Task requirements => From the records below, output exactly the lines running from the line containing "La 3.571 4.731 19.508" through the line containing "La 3.571 32.37 24.323", and no others.

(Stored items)
· · ·

Relaxed surfaces of Th5La2Na2 (P-3m1)

Miller indices refer to the conventional cell with roughly a = 3.6 Å, c = 53.7 Å. A slab's termination, or an adsorbate's site, needn't be the most stable one. Unless it was free, the lattice is the bulk crystal's, which may come from another functional.

A (0001) slab (4 La, 4 Na and 10 Th atoms), relaxed in r2SCAN+rVV10 with the first 14 atoms held:
18
Lattice="3.5715 0 0 -1.7857 3.093 0 0 0 66.4125" pbc="T T F"
Na 0 0 14.1
La 1.786 1.031 17.466
Th 0 2.062 20.362
Th 0 0 23.212
Th 1.786 1.031 26.076
La 0 2.062 29.062
Th 0 0 32.043
Th 1.786 1.031 34.906
Th 0 2.062 37.786
Th 0 0 40.649
La 1.786 1.031 43.63
Th 0 2.062 46.616
Th 0 0 49.48
Th 1.786 1.031 52.331
Na 1.786 1.031 7.855
Na 0 2.062 10.928
La 0 2.062 55.247
Na 0 0 58.515

A (10-16) slab (16 La, 16 Na and 40 Th atoms), relaxed in r2SCAN+rVV10:
72
Lattice="3.5715 0 0 0 57.0302 0 0 0 24.8001" pbc="T T F"
Na 1.786 31.211 7.366
La 0 34.853 7.411
Na 0 27.72 7.544
Th 1.786 37.803 7.691
Na 1.786 24.341 7.826
Th 0 40.813 7.788
La 0 47.077 7.77
Th 1.786 43.733 7.919
Th 1.786 50.154 8.02
Na 0 20.911 8.118
Th 0 53.133 8.131
La 1.786 5.394 8.245
Th 1.786 56.156 8.255
Th 0 2.048 8.407
Th 0 8.458 8.496
La 1.786 17.305 8.475
Th 1.786 11.439 8.631
Th 0 14.398 8.602
La 1.786 33.604 10.266
Na 0 29.987 10.398
Th 0 36.648 10.499
Th 1.786 39.713 10.587
La 1.786 45.898 10.634
Na 1.786 26.643 10.671
Th 0 42.769 10.751
Th 0 48.976 10.776
Th 1.786 52.027 10.931
Na 0 23.351 10.955
La 0 4.235 11.114
Th 0 55.089 11.07
Th 1.786 1.105 11.232
Na 1.786 20.01 11.207
Th 1.786 7.32 11.261
Th 0 10.361 11.42
Th 1.786 13.46 11.486
La 0 16.53 11.478
La 0 32.448 13.322
Th 1.786 35.519 13.314
Th 0 38.618 13.38
Th 1.786 41.658 13.539
Na 1.786 28.968 13.593
Th 1.786 47.874 13.568
La 0 44.744 13.686
Th 0 50.92 13.73
Na 0 25.628 13.845
Th 1.786 53.982 13.869
Th 0 0.002 14.024
Th 0 6.21 14.05
Na 1.786 22.336 14.129
La 1.786 3.081 14.166
Th 1.786 9.265 14.213
Th 0 12.33 14.301
Na 0 18.992 14.402
La 1.786 15.374 14.535
Th 0 34.58 16.199
Th 1.786 37.539 16.169
La 1.786 31.673 16.325
Th 0 40.521 16.304
Th 0 46.931 16.393
Th 1.786 49.853 16.545
La 1.786 43.585 16.555
Na 0 28.067 16.682
Th 0 52.876 16.669
Th 1.786 55.854 16.78
Th 1.786 5.246 16.881
La 0 1.901 17.03
Th 0 8.166 17.012
Na 1.786 24.638 16.974
Th 1.786 11.175 17.109
Na 0 21.259 17.256
La 0 14.125 17.39
Na 1.786 17.767 17.434

A (01-13) slab (16 La, 16 Na and 40 Th atoms), relaxed in r2SCAN+rVV10:
72
Lattice="3.5715 0 0 -1.7857 54.7188 0 0 0 32.2038" pbc="T T F"
La 1.778 18.473 8.249
Na 1.778 22.163 9.073
Th 0 4.275 9.679
Th -0.006 16.005 9.718
Na 1.779 25.68 10.569
Th 0.009 44.504 10.838
Th 1.786 1.676 10.888
La -0.004 7.49 10.858
La -0.007 19.361 11.138
Th 1.779 13.468 11.201
Na 1.785 29.124 12.005
La 0.007 47.687 12.004
Th 1.793 41.91 12.064
Na -0.009 22.923 12.393
Th 1.785 53.765 12.35
Th -0.004 10.812 12.499
Th 1.786 4.904 12.571
Th 1.779 16.693 12.638
Na 1.79 32.738 13.341
Th 0.008 39.299 13.56
Th -0.001 51.073 13.648
Na -0.003 26.347 13.801
Th 1.794 45.114 13.751
Th -0.001 2.207 13.874
La 1.778 8.056 13.948
Th -0.006 13.994 14.148
La 1.777 19.865 14.335
La 1.793 36.553 14.827
Th 0.007 42.396 15.059
La 1.791 48.298 15.081
Na 0.001 29.844 15.175
Th 0.001 54.202 15.325
Th 1.779 11.278 15.475
Th 0.002 5.33 15.556
Th -0.007 17.12 15.652
Na 1.779 23.432 15.671
Na 0.007 33.385 16.533
Th 1.792 39.697 16.552
Th 1.784 51.487 16.648
Th 0.007 45.538 16.728
Th 1.785 2.614 16.879
Na 1.785 26.973 17.029
La -0.005 8.519 17.123
Th 1.779 14.42 17.144
La -0.007 20.263 17.376
La 0.009 36.952 17.869
Th 1.792 42.823 18.055
La 0.007 48.761 18.256
Th 1.786 54.61 18.33
Na 1.789 30.47 18.403
Th -0.008 11.703 18.453
Th 1.787 5.743 18.556
Th 1.778 17.517 18.644
Na -0.004 24.079 18.863
Th 0.007 40.124 19.566
Th -0.001 51.912 19.633
Th 1.79 46.005 19.704
Na 1.795 33.894 19.81
Th 0 3.052 19.854
Th -0.007 14.907 20.14
La 1.778 9.13 20.199
Na 0.001 27.693 20.199
Th 0.007 43.349 21.002
La 1.792 37.456 21.066
Th 1.785 0.422 21.316
La 1.789 49.327 21.346
Th 1.777 12.313 21.366
Na 0.006 31.136 21.635
Th 1.792 40.812 22.486
Th 1.785 52.542 22.525
Na 0.008 34.654 23.131
La 0.007 38.344 23.954

A (10-13) slab (16 La, 16 Na and 40 Th atoms), relaxed in r2SCAN+rVV10 with the first 46 atoms held:
72
Lattice="3.5715 0 0 1.7857 54.7188 0 0 0 32.4807" pbc="T T F"
Th 3.571 11.895 12.371
Th 3.571 48.905 12.463
Th 1.786 8.897 12.902
Na 3.571 27.414 12.949
La 1.786 45.792 12.973
La 3.571 5.78 13.411
Na 1.786 24.158 13.435
Th 3.571 42.674 13.483
Th 1.786 2.667 13.922
Na 3.571 20.875 13.916
Th 1.786 39.677 14.013
La 1.786 17.383 14.362
Th 3.571 36.693 14.546
Th 1.786 54.39 14.452
Th 3.571 14.355 14.887
Th 3.571 51.376 14.98
La 1.786 33.665 15.071
Th 1.786 11.37 15.419
Na 3.571 30.172 15.516
Th 1.786 48.38 15.511
Th 3.571 8.373 15.95
Na 1.786 26.889 15.997
La 3.571 45.268 16.021
La 1.786 5.255 16.459
Na 3.571 23.634 16.483
Th 1.786 42.15 16.531
Th 3.571 2.143 16.97
Na 1.786 20.351 16.965
Th 3.571 39.153 17.061
La 3.571 16.858 17.41
Th 3.571 53.865 17.501
Th 1.786 36.168 17.594
Th 1.786 13.83 17.935
Th 1.786 50.852 18.028
La 3.571 33.14 18.119
Th 3.571 10.846 18.468
Na 1.786 29.648 18.564
Th 3.571 47.856 18.559
Th 1.786 7.848 18.998
Na 3.571 26.365 19.046
La 1.786 44.743 19.069
La 3.571 4.731 19.508
Na 1.786 23.109 19.532
Th 3.571 41.625 19.579
Th 1.786 1.618 20.018
Th 1.786 38.628 20.11
Na 3.571 21.659 7.703
La 1.786 18.153 8.158
Th 3.571 15.29 8.863
Th 1.786 12.376 9.436
Th 3.571 9.41 9.949
Na 3.571 24.655 10.204
La 1.786 6.353 10.344
Na 1.786 21.361 10.744
Th 3.571 3.117 11.019
La 3.571 17.949 11.228
Th 1.786 0.154 11.475
Th 1.786 14.918 11.87
Th 1.786 51.861 12.005
Th 1.786 53.38 20.476
Th 3.571 35.605 20.611
Th 3.571 50.369 21.006
La 1.786 32.574 21.253
Th 1.786 47.405 21.462
Na 3.571 29.162 21.736
La 3.571 44.17 22.136
Na 1.786 25.868 22.277
Th 1.786 41.112 22.531
Th 3.571 38.147 23.044
Th 1.786 35.233 23.617
La 3.571 32.37 24.323
Na 1.786 28.864 24.777

A (01-15) slab (16 La, 16 Na and 40 Th atoms), relaxed in r2SCAN+rVV10:
72
Lattice="3.5715 0 0 -1.7857 56.1 0 0 0 32.3813" pbc="T T F"
Th 0.002 15.825 8.255
La 0.003 18.994 8.874
Th -0.001 4.224 9.454
Na 0.004 22.829 9.726
Th 1.788 13.424 9.826
La 0.003 7.534 10.288
Na 0.004 26.536 10.915
Th 1.786 1.776 10.95
Th 1.788 16.818 11.052
Th 0.001 11.021 11.553
La 1.789 20.092 11.889
Na 0.002 30.171 12.093
Th -0.002 45.89 12.244
Th 1.786 5.157 12.269
Th 0.002 14.333 12.741
Th 1.786 55.407 12.671
Na 1.79 23.877 12.884
La -0.002 49.227 13.013
Na -0.003 33.978 13.189
La 1.787 8.444 13.322
Th 1.784 43.457 13.837
Th 0 2.618 13.865
Th 0.001 17.676 13.964
Na 1.789 27.479 14.057
Th 0 52.854 14.26
La -0.012 37.89 14.384
Th 1.788 11.819 14.477
La 0.003 20.986 15.022
Th 1.784 46.88 15.031
Th 0 5.916 15.191
Na 1.785 31.147 15.181
Th 0.001 40.99 15.479
Th 1.786 0.057 15.58
Th 1.787 15.142 15.657
La 1.784 50.226 15.986
Na 0.008 24.648 16.1
Na 1.778 34.862 16.281
La 0.002 9.285 16.395
Th -0.002 44.369 16.724
Th 1.786 3.354 16.801
Th 1.785 18.52 16.902
Na 0.001 28.363 17.2
Th 1.786 53.594 17.19
Th 0.001 12.631 17.35
La 1.783 38.524 17.359
Th -0.002 47.691 17.904
La 1.798 21.62 17.997
Th 1.785 6.656 18.122
Na -0.003 32.031 18.324
Th 1.784 41.835 18.417
Th 0 0.793 18.516
Th 0.002 16.054 18.544
La -0.001 51.066 19.059
Na 1.788 25.532 19.192
La 1.787 10.284 19.369
Na -0.004 35.633 19.497
Th 1.784 45.177 19.64
Th 0 4.104 19.71
Th 1.787 13.62 20.137
Th 0 54.353 20.112
Na 1.784 29.339 20.288
La -0.004 39.419 20.492
Th 1.785 48.489 20.828
Th -0.002 42.693 21.329
Th 1.786 1.634 21.431
Na 1.782 32.975 21.466
La 1.783 51.976 22.093
Th -0.002 46.086 22.555
Na 1.782 36.682 22.656
Th 1.786 55.287 22.927
La 1.782 40.517 23.507
Th 1.784 43.685 24.126

A (10-11) slab (16 La, 16 Na and 40 Th atoms), relaxed in r2SCAN+rVV10 with the first 26 atoms held:
72
Lattice="3.5715 0 0 1.7857 54.0149 0 0 0 27.8295" pbc="T T F"
La 3.571 18.613 11.744
Th 1.786 40.548 11.97
La 1.786 6.977 12.11
Na 3.571 28.243 12.297
Th 1.786 49.365 12.476
Th 1.786 15.663 12.608
Th 3.571 37.643 12.836
Th 3.571 3.942 12.968
Na 1.786 25.063 13.147
La 3.571 46.33 13.334
Th 3.571 12.758 13.474
La 1.786 34.694 13.699
Th 1.786 1.024 13.834
Na 3.571 21.856 13.996
Th 1.786 43.29 14.192
Th 1.786 9.84 14.339
Na 3.571 31.274 14.536
Th 1.786 52.105 14.698
La 1.786 18.436 14.832
Th 3.571 40.371 15.058
La 3.571 6.8 15.198
Na 1.786 28.066 15.385
Th 3.571 49.188 15.563
Th 3.571 15.486 15.696
Th 1.786 37.466 15.924
Th 1.786 3.764 16.056
Na 3.571 21.957 7.729
Na 3.571 31.962 8.135
Th 1.786 43.55 8.29
Th 1.786 10.212 8.428
La 1.786 18.511 8.629
Th 1.786 52.396 8.786
La 3.571 7.272 8.925
Th 3.571 40.753 8.926
Na 1.786 28.641 9.043
Th 3.571 49.593 9.45
Th 3.571 15.749 9.611
Na 3.571 25.272 9.795
Th 1.786 37.883 9.814
Th 1.786 4.096 10.026
La 1.786 46.547 10.091
Th 1.786 12.861 10.402
La 3.571 34.958 10.554
Th 3.571 1.202 10.71
Na 1.786 21.965 10.79
Th 3.571 43.529 11.219
Th 3.571 9.954 11.349
Na 1.786 31.524 11.335
Th 3.571 52.314 11.708
Na 3.571 24.839 16.354
La 1.786 46.158 16.385
Th 1.786 12.546 16.476
Th 3.571 0.818 16.822
La 3.571 34.506 16.817
Na 1.786 21.548 17.239
Th 3.571 43.189 17.246
Th 3.571 9.654 17.377
Th 3.571 51.911 17.814
La 3.571 18.052 18.035
Na 1.786 31.185 18.015
Th 1.786 40.303 18.044
La 1.786 6.481 18.374
Th 1.786 49.008 18.546
Na 3.571 27.694 18.65
Th 1.786 15.163 18.772
Th 3.571 37.476 18.915
Th 3.571 3.507 19.097
Th 3.571 12.323 19.415
La 3.571 46.133 19.422
Na 1.786 24.379 19.509
Th 1.786 0.692 19.746
La 1.786 34.688 19.808

A (10-10) slab (16 La, 16 Na and 40 Th atoms), relaxed in r2SCAN+rVV10:
72
Lattice="3.5715 0 0 0 53.9263 0 0 0 28.0119" pbc="T T F"
Na 0 21.975 7.997
Th 0 4.217 8.242
Th 0 13.27 8.442
Na 1.786 28.599 8.517
Th 1.786 38.249 8.659
La 1.786 46.656 8.813
Th 1.786 1.467 8.96
Th 1.786 10.452 9.164
La 1.786 18.635 9.222
La 0 35.377 9.193
Na 0 25.365 9.636
La 0 7.401 9.836
Th 0 43.813 9.789
Th 0 52.547 9.983
Th 0 15.99 10.282
Na 1.786 31.843 10.275
Th 1.786 40.951 10.557
Th 1.786 49.679 10.796
Th 1.786 4.42 11.148
Na 1.786 22.189 11.086
Th 1.786 13.18 11.39
Th 0 38.048 11.609
Na 0 28.551 11.687
La 0 46.743 11.833
Th 0 1.512 11.991
Th 0 10.247 12.188
La 0 18.928 12.421
La 1.786 35.082 12.379
Th 1.786 43.773 12.793
La 1.786 7.271 13.019
Na 1.786 25.407 12.991
Th 1.786 52.516 12.977
Th 1.786 16.031 13.356
Na 0 31.669 13.599
Th 0 40.846 13.622
Th 0 49.625 13.829
Th 0 4.302 14.183
Th 0 13.08 14.39
Na 0 22.257 14.413
Th 1.786 37.895 14.656
Th 1.786 1.41 15.035
Na 1.786 28.52 15.021
La 1.786 46.656 14.993
Th 1.786 10.153 15.219
La 1.786 18.844 15.633
La 0 34.998 15.591
Th 0 43.679 15.824
Th 0 52.414 16.021
La 0 7.183 16.178
Na 0 25.375 16.325
Th 0 15.878 16.403
Th 1.786 40.746 16.622
Na 1.786 31.737 16.926
Th 1.786 49.507 16.864
Th 1.786 4.247 17.216
Th 1.786 12.975 17.455
Na 1.786 22.084 17.737
Th 0 37.936 17.73
Th 0 1.379 18.029
Th 0 10.113 18.223
La 0 46.525 18.176
Na 0 28.562 18.376
La 0 18.549 18.818
La 1.786 35.291 18.79
Th 1.786 43.474 18.848
Th 1.786 52.459 19.052
La 1.786 7.271 19.199
Th 1.786 15.677 19.353
Na 1.786 25.327 19.495
Th 0 40.656 19.57
Th 0 49.709 19.77
Na 0 31.952 20.015

A (01-14) slab (16 La, 16 Na and 40 Th atoms), relaxed in r2SCAN+rVV10 with the first 48 atoms held:
72
Lattice="3.5715 0 0 0 55.3273 0 0 0 32.4802" pbc="T T F"
La 1.786 20.016 12.197
Th 0 42.526 12.322
Th 0 14.185 12.477
La 1.786 8.252 12.78
Th 0 2.326 13.082
Na 0 30.109 13.055
Th 1.786 51.825 13.361
Na 1.786 23.758 13.454
Th 0 45.778 13.691
Th 0 17.424 13.849
Th 1.786 39.978 13.964
Th 1.786 11.624 14.122
Na 0 33.644 14.359
Th 0 5.577 14.452
Th 1.786 55.076 14.731
Na 1.786 27.293 14.759
La 0 49.15 15.033
La 0 20.707 15.212
Th 1.786 43.218 15.336
Th 1.786 14.876 15.492
La 0 37.386 15.616
La 0 8.944 15.795
Th 1.786 3.017 16.097
Na 1.786 30.801 16.069
Th 0 52.517 16.376
Na 0 24.449 16.469
Th 1.786 46.47 16.706
Th 1.786 18.116 16.864
Th 0 40.67 16.979
Th 0 12.315 17.137
Na 1.786 34.336 17.374
Th 1.786 6.269 17.466
Th 0 0.441 17.746
Na 0 27.984 17.773
La 1.786 49.842 18.048
La 1.786 21.399 18.226
Th 0 43.909 18.351
Th 0 15.568 18.506
La 1.786 38.078 18.631
La 1.786 9.635 18.81
Th 0 3.709 19.111
Na 0 31.493 19.084
Th 1.786 53.208 19.391
Na 1.786 25.141 19.483
Th 0 47.162 19.72
Th 1.786 41.361 19.993
Th 1.786 13.007 20.152
Na 0 35.028 20.389
Th 0 15.979 8.11
Th 0 4.127 8.718
La 0 19.138 9.028
Th 1.786 13.477 9.539
La 0 7.421 9.712
Th 1.786 1.621 10.146
Na 0 22.89 10.229
Th 1.786 45.027 10.844
Th 1.786 16.78 10.946
Th 0 10.938 11.153
Th 1.786 4.955 11.554
Na 0 26.514 11.612
Th 0 54.396 11.794
La 1.786 48.298 11.927
Th 1.786 1.187 20.72
Na 1.786 28.775 20.926
La 0 50.697 21.156
Th 1.786 44.636 21.268
La 0 38.758 21.68
Th 0 54.02 22.206
Na 1.786 32.331 22.264
Th 0 42.17 22.88
Na 1.786 35.986 23.718
La 1.786 39.778 24.519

· · ·

Exercise solution =>
La 3.571 4.731 19.508
Na 1.786 23.109 19.532
Th 3.571 41.625 19.579
Th 1.786 1.618 20.018
Th 1.786 38.628 20.11
Na 3.571 21.659 7.703
La 1.786 18.153 8.158
Th 3.571 15.29 8.863
Th 1.786 12.376 9.436
Th 3.571 9.41 9.949
Na 3.571 24.655 10.204
La 1.786 6.353 10.344
Na 1.786 21.361 10.744
Th 3.571 3.117 11.019
La 3.571 17.949 11.228
Th 1.786 0.154 11.475
Th 1.786 14.918 11.87
Th 1.786 51.861 12.005
Th 1.786 53.38 20.476
Th 3.571 35.605 20.611
Th 3.571 50.369 21.006
La 1.786 32.574 21.253
Th 1.786 47.405 21.462
Na 3.571 29.162 21.736
La 3.571 44.17 22.136
Na 1.786 25.868 22.277
Th 1.786 41.112 22.531
Th 3.571 38.147 23.044
Th 1.786 35.233 23.617
La 3.571 32.37 24.323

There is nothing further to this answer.